▸ **ACTION ITEM**
Show the lines of the material that contain the word "oxide".

▸ **TASK MATERIAL**
++++++++++++++++++++
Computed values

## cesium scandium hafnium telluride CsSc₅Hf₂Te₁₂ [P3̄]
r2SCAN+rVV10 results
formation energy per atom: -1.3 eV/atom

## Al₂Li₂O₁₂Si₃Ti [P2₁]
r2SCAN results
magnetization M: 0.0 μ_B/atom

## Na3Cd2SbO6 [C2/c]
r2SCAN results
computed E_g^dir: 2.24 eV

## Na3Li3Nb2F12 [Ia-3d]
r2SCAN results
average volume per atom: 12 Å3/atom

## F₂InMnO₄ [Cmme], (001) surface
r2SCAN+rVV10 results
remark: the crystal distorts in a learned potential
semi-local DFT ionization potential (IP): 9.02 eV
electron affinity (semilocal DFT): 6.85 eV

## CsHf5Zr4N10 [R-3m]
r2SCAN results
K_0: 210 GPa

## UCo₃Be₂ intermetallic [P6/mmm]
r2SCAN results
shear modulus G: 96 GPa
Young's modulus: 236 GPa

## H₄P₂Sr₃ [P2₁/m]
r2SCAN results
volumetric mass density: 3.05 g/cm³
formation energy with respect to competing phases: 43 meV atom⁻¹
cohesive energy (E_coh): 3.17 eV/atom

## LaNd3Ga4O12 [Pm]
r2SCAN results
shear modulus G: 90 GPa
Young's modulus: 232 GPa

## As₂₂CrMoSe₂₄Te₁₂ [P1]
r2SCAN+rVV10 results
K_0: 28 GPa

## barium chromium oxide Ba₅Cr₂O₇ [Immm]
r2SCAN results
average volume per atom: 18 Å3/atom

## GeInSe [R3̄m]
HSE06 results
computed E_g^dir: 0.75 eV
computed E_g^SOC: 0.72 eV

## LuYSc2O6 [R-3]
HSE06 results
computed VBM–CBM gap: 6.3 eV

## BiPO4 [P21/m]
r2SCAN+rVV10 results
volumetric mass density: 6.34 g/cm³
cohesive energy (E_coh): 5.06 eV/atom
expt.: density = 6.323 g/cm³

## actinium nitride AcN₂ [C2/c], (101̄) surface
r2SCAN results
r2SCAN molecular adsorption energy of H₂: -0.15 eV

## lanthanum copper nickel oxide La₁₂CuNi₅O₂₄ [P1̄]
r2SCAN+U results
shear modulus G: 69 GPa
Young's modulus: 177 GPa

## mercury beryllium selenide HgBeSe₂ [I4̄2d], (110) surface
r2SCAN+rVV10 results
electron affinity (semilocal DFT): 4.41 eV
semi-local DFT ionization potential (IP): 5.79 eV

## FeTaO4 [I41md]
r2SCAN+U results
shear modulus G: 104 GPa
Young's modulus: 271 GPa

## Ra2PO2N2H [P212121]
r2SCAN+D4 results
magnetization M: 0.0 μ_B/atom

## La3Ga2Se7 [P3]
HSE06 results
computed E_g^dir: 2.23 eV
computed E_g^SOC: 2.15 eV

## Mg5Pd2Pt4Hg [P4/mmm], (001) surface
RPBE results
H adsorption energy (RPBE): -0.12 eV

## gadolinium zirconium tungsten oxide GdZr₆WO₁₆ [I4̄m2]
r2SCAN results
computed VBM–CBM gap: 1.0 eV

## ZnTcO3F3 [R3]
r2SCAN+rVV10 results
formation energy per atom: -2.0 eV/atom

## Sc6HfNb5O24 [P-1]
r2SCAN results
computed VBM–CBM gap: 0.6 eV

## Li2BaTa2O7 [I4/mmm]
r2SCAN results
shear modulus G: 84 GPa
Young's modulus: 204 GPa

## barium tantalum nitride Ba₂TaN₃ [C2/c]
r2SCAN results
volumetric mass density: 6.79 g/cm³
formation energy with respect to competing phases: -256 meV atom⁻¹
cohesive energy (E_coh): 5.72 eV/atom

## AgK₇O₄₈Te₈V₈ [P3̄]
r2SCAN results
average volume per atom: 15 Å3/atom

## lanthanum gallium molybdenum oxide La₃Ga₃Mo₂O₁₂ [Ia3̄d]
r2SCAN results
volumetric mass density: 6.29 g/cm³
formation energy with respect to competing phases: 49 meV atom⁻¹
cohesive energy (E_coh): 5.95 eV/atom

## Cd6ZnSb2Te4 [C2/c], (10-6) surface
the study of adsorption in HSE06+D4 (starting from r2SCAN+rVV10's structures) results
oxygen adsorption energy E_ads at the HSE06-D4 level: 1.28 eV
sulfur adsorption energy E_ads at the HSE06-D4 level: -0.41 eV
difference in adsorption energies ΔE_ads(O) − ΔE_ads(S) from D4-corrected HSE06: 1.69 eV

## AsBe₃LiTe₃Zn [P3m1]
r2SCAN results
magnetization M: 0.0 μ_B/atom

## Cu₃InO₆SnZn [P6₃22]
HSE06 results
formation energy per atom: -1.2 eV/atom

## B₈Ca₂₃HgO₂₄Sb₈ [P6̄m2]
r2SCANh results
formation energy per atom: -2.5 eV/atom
++++++++++++++++++++
▸ **SOLUTION TO THE PROBLEM**
## barium chromium oxide Ba₅Cr₂O₇ [Immm]
## lanthanum copper nickel oxide La₁₂CuNi₅O₂₄ [P1̄]
## gadolinium zirconium tungsten oxide GdZr₆WO₁₆ [I4̄m2]
## lanthanum gallium molybdenum oxide La₃Ga₃Mo₂O₁₂ [Ia3̄d]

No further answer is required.